▸ **PROBLEM TO SOLVE**
Write out the following records exactly, each one in full.

Start of RECORDS PROVIDED

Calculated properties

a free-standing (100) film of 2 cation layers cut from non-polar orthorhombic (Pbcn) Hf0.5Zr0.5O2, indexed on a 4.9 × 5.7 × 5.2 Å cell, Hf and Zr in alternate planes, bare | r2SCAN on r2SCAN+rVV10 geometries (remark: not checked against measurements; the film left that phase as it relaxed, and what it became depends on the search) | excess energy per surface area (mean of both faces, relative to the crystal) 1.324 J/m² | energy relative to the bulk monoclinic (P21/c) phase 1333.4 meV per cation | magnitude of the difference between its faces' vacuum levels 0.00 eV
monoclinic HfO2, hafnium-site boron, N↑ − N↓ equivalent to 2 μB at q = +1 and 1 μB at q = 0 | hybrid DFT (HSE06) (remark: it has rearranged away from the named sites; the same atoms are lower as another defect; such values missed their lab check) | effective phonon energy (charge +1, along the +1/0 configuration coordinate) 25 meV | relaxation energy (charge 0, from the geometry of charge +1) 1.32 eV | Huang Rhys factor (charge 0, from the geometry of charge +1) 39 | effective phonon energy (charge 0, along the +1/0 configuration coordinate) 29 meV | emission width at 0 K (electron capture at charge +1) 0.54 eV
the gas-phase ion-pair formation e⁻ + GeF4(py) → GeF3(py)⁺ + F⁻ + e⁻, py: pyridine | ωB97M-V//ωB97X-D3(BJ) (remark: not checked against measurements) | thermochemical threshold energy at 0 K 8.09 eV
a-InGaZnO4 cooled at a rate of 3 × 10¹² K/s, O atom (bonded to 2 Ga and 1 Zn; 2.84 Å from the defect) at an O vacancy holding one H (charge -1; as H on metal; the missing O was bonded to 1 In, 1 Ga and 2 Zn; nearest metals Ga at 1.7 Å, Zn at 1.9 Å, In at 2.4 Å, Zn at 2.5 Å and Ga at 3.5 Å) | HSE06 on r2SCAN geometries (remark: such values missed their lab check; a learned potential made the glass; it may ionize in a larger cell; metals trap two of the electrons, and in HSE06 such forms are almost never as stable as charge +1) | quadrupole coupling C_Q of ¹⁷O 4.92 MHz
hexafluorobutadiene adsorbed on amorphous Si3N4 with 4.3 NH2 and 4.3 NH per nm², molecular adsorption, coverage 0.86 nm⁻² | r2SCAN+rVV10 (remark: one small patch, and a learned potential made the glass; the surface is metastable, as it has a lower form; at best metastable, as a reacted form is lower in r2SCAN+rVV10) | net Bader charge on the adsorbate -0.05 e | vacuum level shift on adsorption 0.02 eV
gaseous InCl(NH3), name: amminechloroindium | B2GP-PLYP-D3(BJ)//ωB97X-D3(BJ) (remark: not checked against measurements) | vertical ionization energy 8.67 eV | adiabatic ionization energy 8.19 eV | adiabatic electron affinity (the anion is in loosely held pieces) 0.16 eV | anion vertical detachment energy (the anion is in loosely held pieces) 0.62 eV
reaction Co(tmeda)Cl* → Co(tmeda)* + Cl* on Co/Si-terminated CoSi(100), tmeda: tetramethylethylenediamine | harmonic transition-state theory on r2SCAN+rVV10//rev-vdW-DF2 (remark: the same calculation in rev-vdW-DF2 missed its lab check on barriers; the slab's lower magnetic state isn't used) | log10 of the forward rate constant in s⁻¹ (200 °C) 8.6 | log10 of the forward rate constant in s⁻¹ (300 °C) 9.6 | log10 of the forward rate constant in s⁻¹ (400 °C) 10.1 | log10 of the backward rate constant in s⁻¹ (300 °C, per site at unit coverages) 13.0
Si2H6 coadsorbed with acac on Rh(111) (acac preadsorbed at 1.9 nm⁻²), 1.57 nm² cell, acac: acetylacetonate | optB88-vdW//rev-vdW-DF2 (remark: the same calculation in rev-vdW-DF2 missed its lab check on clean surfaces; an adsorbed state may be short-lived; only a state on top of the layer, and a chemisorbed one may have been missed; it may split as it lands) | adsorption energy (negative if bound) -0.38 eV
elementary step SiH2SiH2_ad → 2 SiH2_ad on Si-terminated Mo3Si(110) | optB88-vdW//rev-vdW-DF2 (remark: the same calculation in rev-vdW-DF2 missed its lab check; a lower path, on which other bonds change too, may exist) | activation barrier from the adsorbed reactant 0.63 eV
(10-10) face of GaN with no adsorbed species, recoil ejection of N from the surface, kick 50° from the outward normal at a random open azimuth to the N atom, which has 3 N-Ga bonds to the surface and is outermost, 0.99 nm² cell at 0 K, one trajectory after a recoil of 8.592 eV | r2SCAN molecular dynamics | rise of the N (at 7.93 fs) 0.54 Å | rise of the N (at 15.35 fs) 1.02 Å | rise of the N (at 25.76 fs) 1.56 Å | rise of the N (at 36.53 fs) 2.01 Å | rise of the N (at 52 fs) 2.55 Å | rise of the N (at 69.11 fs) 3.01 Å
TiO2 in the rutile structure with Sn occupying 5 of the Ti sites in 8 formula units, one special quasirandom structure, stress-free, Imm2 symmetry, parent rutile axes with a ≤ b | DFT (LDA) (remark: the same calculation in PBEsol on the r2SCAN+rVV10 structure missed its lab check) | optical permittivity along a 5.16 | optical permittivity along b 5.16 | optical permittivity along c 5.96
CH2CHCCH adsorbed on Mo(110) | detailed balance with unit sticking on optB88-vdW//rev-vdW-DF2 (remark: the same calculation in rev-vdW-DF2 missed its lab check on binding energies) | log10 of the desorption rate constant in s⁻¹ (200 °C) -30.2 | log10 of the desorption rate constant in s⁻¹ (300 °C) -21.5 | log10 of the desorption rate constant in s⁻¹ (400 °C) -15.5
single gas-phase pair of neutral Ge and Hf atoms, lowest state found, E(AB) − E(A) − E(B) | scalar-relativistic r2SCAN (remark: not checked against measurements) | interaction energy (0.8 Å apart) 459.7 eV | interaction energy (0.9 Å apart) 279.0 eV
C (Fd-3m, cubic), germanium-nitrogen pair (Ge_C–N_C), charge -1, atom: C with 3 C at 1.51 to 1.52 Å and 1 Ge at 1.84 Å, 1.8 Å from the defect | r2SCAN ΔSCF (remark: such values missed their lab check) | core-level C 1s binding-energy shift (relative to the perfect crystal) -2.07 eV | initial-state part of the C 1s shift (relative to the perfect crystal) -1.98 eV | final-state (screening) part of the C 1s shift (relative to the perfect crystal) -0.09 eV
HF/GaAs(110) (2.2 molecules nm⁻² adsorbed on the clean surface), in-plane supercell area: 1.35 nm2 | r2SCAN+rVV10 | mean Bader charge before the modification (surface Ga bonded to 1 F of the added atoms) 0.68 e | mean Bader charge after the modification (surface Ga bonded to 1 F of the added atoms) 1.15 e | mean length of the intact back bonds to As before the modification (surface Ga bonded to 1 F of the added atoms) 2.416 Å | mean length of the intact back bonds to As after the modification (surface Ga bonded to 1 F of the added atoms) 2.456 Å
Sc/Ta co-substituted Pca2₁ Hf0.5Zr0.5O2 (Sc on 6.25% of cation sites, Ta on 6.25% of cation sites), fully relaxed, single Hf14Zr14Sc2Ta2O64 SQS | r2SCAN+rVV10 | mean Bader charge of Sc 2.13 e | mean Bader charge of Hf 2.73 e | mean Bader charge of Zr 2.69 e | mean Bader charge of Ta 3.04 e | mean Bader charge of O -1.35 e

End of RECORDS PROVIDED

▸ **SOLUTION**
Calculated properties

a free-standing (100) film of 2 cation layers cut from non-polar orthorhombic (Pbcn) Hf0.5Zr0.5O2, indexed on a 4.9 × 5.7 × 5.2 Å cell, Hf and Zr in alternate planes, bare | r2SCAN on r2SCAN+rVV10 geometries (remark: not checked against measurements; the film left that phase as it relaxed, and what it became depends on the search) | excess energy per surface area (mean of both faces, relative to the crystal) 1.324 J/m² | energy relative to the bulk monoclinic (P21/c) phase 1333.4 meV per cation | magnitude of the difference between its faces' vacuum levels 0.00 eV
monoclinic HfO2, hafnium-site boron, N↑ − N↓ equivalent to 2 μB at q = +1 and 1 μB at q = 0 | hybrid DFT (HSE06) (remark: it has rearranged away from the named sites; the same atoms are lower as another defect; such values missed their lab check) | effective phonon energy (charge +1, along the +1/0 configuration coordinate) 25 meV | relaxation energy (charge 0, from the geometry of charge +1) 1.32 eV | Huang Rhys factor (charge 0, from the geometry of charge +1) 39 | effective phonon energy (charge 0, along the +1/0 configuration coordinate) 29 meV | emission width at 0 K (electron capture at charge +1) 0.54 eV
the gas-phase ion-pair formation e⁻ + GeF4(py) → GeF3(py)⁺ + F⁻ + e⁻, py: pyridine | ωB97M-V//ωB97X-D3(BJ) (remark: not checked against measurements) | thermochemical threshold energy at 0 K 8.09 eV
a-InGaZnO4 cooled at a rate of 3 × 10¹² K/s, O atom (bonded to 2 Ga and 1 Zn; 2.84 Å from the defect) at an O vacancy holding one H (charge -1; as H on metal; the missing O was bonded to 1 In, 1 Ga and 2 Zn; nearest metals Ga at 1.7 Å, Zn at 1.9 Å, In at 2.4 Å, Zn at 2.5 Å and Ga at 3.5 Å) | HSE06 on r2SCAN geometries (remark: such values missed their lab check; a learned potential made the glass; it may ionize in a larger cell; metals trap two of the electrons, and in HSE06 such forms are almost never as stable as charge +1) | quadrupole coupling C_Q of ¹⁷O 4.92 MHz
hexafluorobutadiene adsorbed on amorphous Si3N4 with 4.3 NH2 and 4.3 NH per nm², molecular adsorption, coverage 0.86 nm⁻² | r2SCAN+rVV10 (remark: one small patch, and a learned potential made the glass; the surface is metastable, as it has a lower form; at best metastable, as a reacted form is lower in r2SCAN+rVV10) | net Bader charge on the adsorbate -0.05 e | vacuum level shift on adsorption 0.02 eV
gaseous InCl(NH3), name: amminechloroindium | B2GP-PLYP-D3(BJ)//ωB97X-D3(BJ) (remark: not checked against measurements) | vertical ionization energy 8.67 eV | adiabatic ionization energy 8.19 eV | adiabatic electron affinity (the anion is in loosely held pieces) 0.16 eV | anion vertical detachment energy (the anion is in loosely held pieces) 0.62 eV
reaction Co(tmeda)Cl* → Co(tmeda)* + Cl* on Co/Si-terminated CoSi(100), tmeda: tetramethylethylenediamine | harmonic transition-state theory on r2SCAN+rVV10//rev-vdW-DF2 (remark: the same calculation in rev-vdW-DF2 missed its lab check on barriers; the slab's lower magnetic state isn't used) | log10 of the forward rate constant in s⁻¹ (200 °C) 8.6 | log10 of the forward rate constant in s⁻¹ (300 °C) 9.6 | log10 of the forward rate constant in s⁻¹ (400 °C) 10.1 | log10 of the backward rate constant in s⁻¹ (300 °C, per site at unit coverages) 13.0
Si2H6 coadsorbed with acac on Rh(111) (acac preadsorbed at 1.9 nm⁻²), 1.57 nm² cell, acac: acetylacetonate | optB88-vdW//rev-vdW-DF2 (remark: the same calculation in rev-vdW-DF2 missed its lab check on clean surfaces; an adsorbed state may be short-lived; only a state on top of the layer, and a chemisorbed one may have been missed; it may split as it lands) | adsorption energy (negative if bound) -0.38 eV
elementary step SiH2SiH2_ad → 2 SiH2_ad on Si-terminated Mo3Si(110) | optB88-vdW//rev-vdW-DF2 (remark: the same calculation in rev-vdW-DF2 missed its lab check; a lower path, on which other bonds change too, may exist) | activation barrier from the adsorbed reactant 0.63 eV
(10-10) face of GaN with no adsorbed species, recoil ejection of N from the surface, kick 50° from the outward normal at a random open azimuth to the N atom, which has 3 N-Ga bonds to the surface and is outermost, 0.99 nm² cell at 0 K, one trajectory after a recoil of 8.592 eV | r2SCAN molecular dynamics | rise of the N (at 7.93 fs) 0.54 Å | rise of the N (at 15.35 fs) 1.02 Å | rise of the N (at 25.76 fs) 1.56 Å | rise of the N (at 36.53 fs) 2.01 Å | rise of the N (at 52 fs) 2.55 Å | rise of the N (at 69.11 fs) 3.01 Å
TiO2 in the rutile structure with Sn occupying 5 of the Ti sites in 8 formula units, one special quasirandom structure, stress-free, Imm2 symmetry, parent rutile axes with a ≤ b | DFT (LDA) (remark: the same calculation in PBEsol on the r2SCAN+rVV10 structure missed its lab check) | optical permittivity along a 5.16 | optical permittivity along b 5.16 | optical permittivity along c 5.96
CH2CHCCH adsorbed on Mo(110) | detailed balance with unit sticking on optB88-vdW//rev-vdW-DF2 (remark: the same calculation in rev-vdW-DF2 missed its lab check on binding energies) | log10 of the desorption rate constant in s⁻¹ (200 °C) -30.2 | log10 of the desorption rate constant in s⁻¹ (300 °C) -21.5 | log10 of the desorption rate constant in s⁻¹ (400 °C) -15.5
single gas-phase pair of neutral Ge and Hf atoms, lowest state found, E(AB) − E(A) − E(B) | scalar-relativistic r2SCAN (remark: not checked against measurements) | interaction energy (0.8 Å apart) 459.7 eV | interaction energy (0.9 Å apart) 279.0 eV
C (Fd-3m, cubic), germanium-nitrogen pair (Ge_C–N_C), charge -1, atom: C with 3 C at 1.51 to 1.52 Å and 1 Ge at 1.84 Å, 1.8 Å from the defect | r2SCAN ΔSCF (remark: such values missed their lab check) | core-level C 1s binding-energy shift (relative to the perfect crystal) -2.07 eV | initial-state part of the C 1s shift (relative to the perfect crystal) -1.98 eV | final-state (screening) part of the C 1s shift (relative to the perfect crystal) -0.09 eV
HF/GaAs(110) (2.2 molecules nm⁻² adsorbed on the clean surface), in-plane supercell area: 1.35 nm2 | r2SCAN+rVV10 | mean Bader charge before the modification (surface Ga bonded to 1 F of the added atoms) 0.68 e | mean Bader charge after the modification (surface Ga bonded to 1 F of the added atoms) 1.15 e | mean length of the intact back bonds to As before the modification (surface Ga bonded to 1 F of the added atoms) 2.416 Å | mean length of the intact back bonds to As after the modification (surface Ga bonded to 1 F of the added atoms) 2.456 Å
Sc/Ta co-substituted Pca2₁ Hf0.5Zr0.5O2 (Sc on 6.25% of cation sites, Ta on 6.25% of cation sites), fully relaxed, single Hf14Zr14Sc2Ta2O64 SQS | r2SCAN+rVV10 | mean Bader charge of Sc 2.13 e | mean Bader charge of Hf 2.73 e | mean Bader charge of Zr 2.69 e | mean Bader charge of Ta 3.04 e | mean Bader charge of O -1.35 e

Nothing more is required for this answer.